[WORK REQUIRED] From the line containing "In3SeBr7 & P3m1, #156" down to the last line of the data, output each line word for word and include nothing else.

[Dataset entries]

※ ※ ※

crystal & space group & system & measured & theory & remark & result \\
\hline
rocksalt HfN(111) surface & - & outermost layer N, subsurface Hf & HfN (Fm-3m): work function 3.7 eV & r2SCAN & - & E_vac − EF 6.13 eV \\
GaRhF6 & R-3 & (10-14) surface, ending in 2 F over GaRhF2, from the bulk band edges & - & r2SCAN & - & IP 8.69 eV \\
BN & - & S diffusing interstitially, zinc-blende, q=0 & - & r2SCAN & this method missed its lab check & activation energy for 3D migration 4.78 eV \\
monoclinic Bi2Te2O5(TeO3)2 & - & Bi vacancy, atomic position 4e: 0.14, 0.12, 0.08 & - & r²SCAN with HSE06 band edges & - & ZPL of the conduction-band-to-defect transition (initial charge state -1) 2.25 eV; relaxation energy for electron capture in charge state -1 1.98 eV; mean energy of the phonons coupled to electron capture by a center of charge -1 33 meV; classical barrier height Eb for radiationless electron capture at defect charge -1 0.01 eV \\
CHKN2(011) surface & P2_12_12_1, #19 & outermost layer H, subsurface H and N, from the bulk band edges & - & r²SCAN+rVV10 & - & electron affinity (EA) 0.70 eV \\
Sc4GeTe3 & Cmmm & - & - & r2SCAN & - & nearest-neighbour Sc–Ge distance 2.69 Å; nearest-neighbour Sc–Te distance 2.91 Å \\
CrVO4-type InPO4 & Cmcm & (111) surface, ending in half a plane of In over O, from the bulk band edges & - & r2SCAN & - & IP 8.39 eV \\
HfSiS(001) surface & P4/nmm, #129 & outermost layer S, subsurface Hf & - & r2SCAN & - & E_vac − EF 4.69 eV \\
BaTb2S4 & Pnma, #62 & Dy on the Tb site, 4c site (0.08, 0.25, 0.9), most favorable growth conditions for this defect & - & r²SCAN+rVV10 with HSE06 band edges & - & formation energy with the Fermi level at midgap 0.01 eV \\
In3SeBr7 & P3m1, #156 & - & - & HSE06 & - & theoretical monolayer energy gap 3.44 eV \\
ordered Mg0.25Hg0.25Zn0.5Se & I-42m, #121 & N on the Se site & - & r²SCAN+rVV10 with HSE06 band edges & further charges may be stable & (0/1-) acceptor level above the valence band 0.12 eV; (0/1-) acceptor level below the conduction band 1.85 eV \\
Pu3Br7F & Cm, #8 & - & - & r²SCAN+rVV10 & - & nearest-neighbour Pu–F distance 2.43 Å; nearest-neighbour Pu–Br distance 2.88 Å \\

※ ※ ※

[OUTPUT OF THE EXERCISE]
In3SeBr7 & P3m1, #156 & - & - & HSE06 & - & theoretical monolayer energy gap 3.44 eV \\
ordered Mg0.25Hg0.25Zn0.5Se & I-42m, #121 & N on the Se site & - & r²SCAN+rVV10 with HSE06 band edges & further charges may be stable & (0/1-) acceptor level above the valence band 0.12 eV; (0/1-) acceptor level below the conduction band 1.85 eV \\
Pu3Br7F & Cm, #8 & - & - & r²SCAN+rVV10 & - & nearest-neighbour Pu–F distance 2.43 Å; nearest-neighbour Pu–Br distance 2.88 Å \\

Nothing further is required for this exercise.